- [WORK TO COMPLETE] Consider the listing below. Extract exactly the lines from the line containing "Output of a" to the line containing "a-B–H (60 at.%", both included.

- [INPUT FOR THIS TASK]

A fitted model's guesses for possibly hypothetical materials.

triclinic Ag2PbSi3O9 [P-1, no. 2] was studied in ML-r²SCAN+rVV10, where its bulk modulus B0 equals 76 GPa.

triclinic TlHIF7 [P-1, no. 2] was studied in ML-DFT-r2SCAN, where its bulk modulus B0 equals 16.6 GPa.

Within ML-DFT-r2SCAN, trigonal Mg8CuAs6 [P31m, no. 157] is found to have a bulk modulus B0 of 57 GPa.

monoclinic FeTe(SbO4)2 [P21/m, no. 11] was studied in ML-r²SCAN+U, where its bulk modulus B0 equals 90 GPa.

Output of a DFT surrogate for possibly hypothetical materials (not first-principles results):

a-Se34As25Ge22S19 | ML-r2SCAN+rVV10 (remark: a learned potential made the glass) | formation energy -0.13 eV/atom
a-B–H (60 at.% B and 40 at.% H, 2.033 g/cc) | ML-r2SCAN+rVV10 (remark: a learned potential made the glass) | formation energy 0.12 eV/atom
amorphous As13Te48S21Se18 | ML-r2SCAN+rVV10 (remark: a learned potential made the glass) | formation energy 0.08 eV/atom
a-Al2O3-SnO2-In2O3 (21.4 mol% SnO2 and 5.4 mol% In2O3, balance Al2O3) | ML-r2SCAN+rVV10 (remark: a learned potential made the glass) | formation energy -2.90 eV/atom
a-Al2O3-P2O5-MgO-SiO2 (21.8 mol% MgO, 11.8 mol% P2O5 and 10.1 mol% SiO2, balance Al2O3) | ML-r2SCAN+rVV10 (remark: a learned potential made the glass) | formation energy -3.06 eV/atom
a-SnO2-SiO2-ZnO-Ga2O3 (27.7 mol% SiO2, 14.9 mol% ZnO and 6.4 mol% Ga2O3, balance SnO2) | ML-r2SCAN+rVV10 (remark: a learned potential made the glass) | formation energy -2.06 eV/atom
amorphous Ge34Ga18Te48 | ML-r2SCAN+rVV10 (remark: a learned potential made the glass) | formation energy -0.06 eV/atom
amorphous Nb60Al40 at 2.318 g/cm³ | ML-r2SCAN+rVV10 (remark: a learned potential made the glass) | formation energy -0.01 eV/atom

- [SOLUTION TO THIS PROBLEM]
Output of a DFT surrogate for possibly hypothetical materials (not first-principles results):

a-Se34As25Ge22S19 | ML-r2SCAN+rVV10 (remark: a learned potential made the glass) | formation energy -0.13 eV/atom
a-B–H (60 at.% B and 40 at.% H, 2.033 g/cc) | ML-r2SCAN+rVV10 (remark: a learned potential made the glass) | formation energy 0.12 eV/atom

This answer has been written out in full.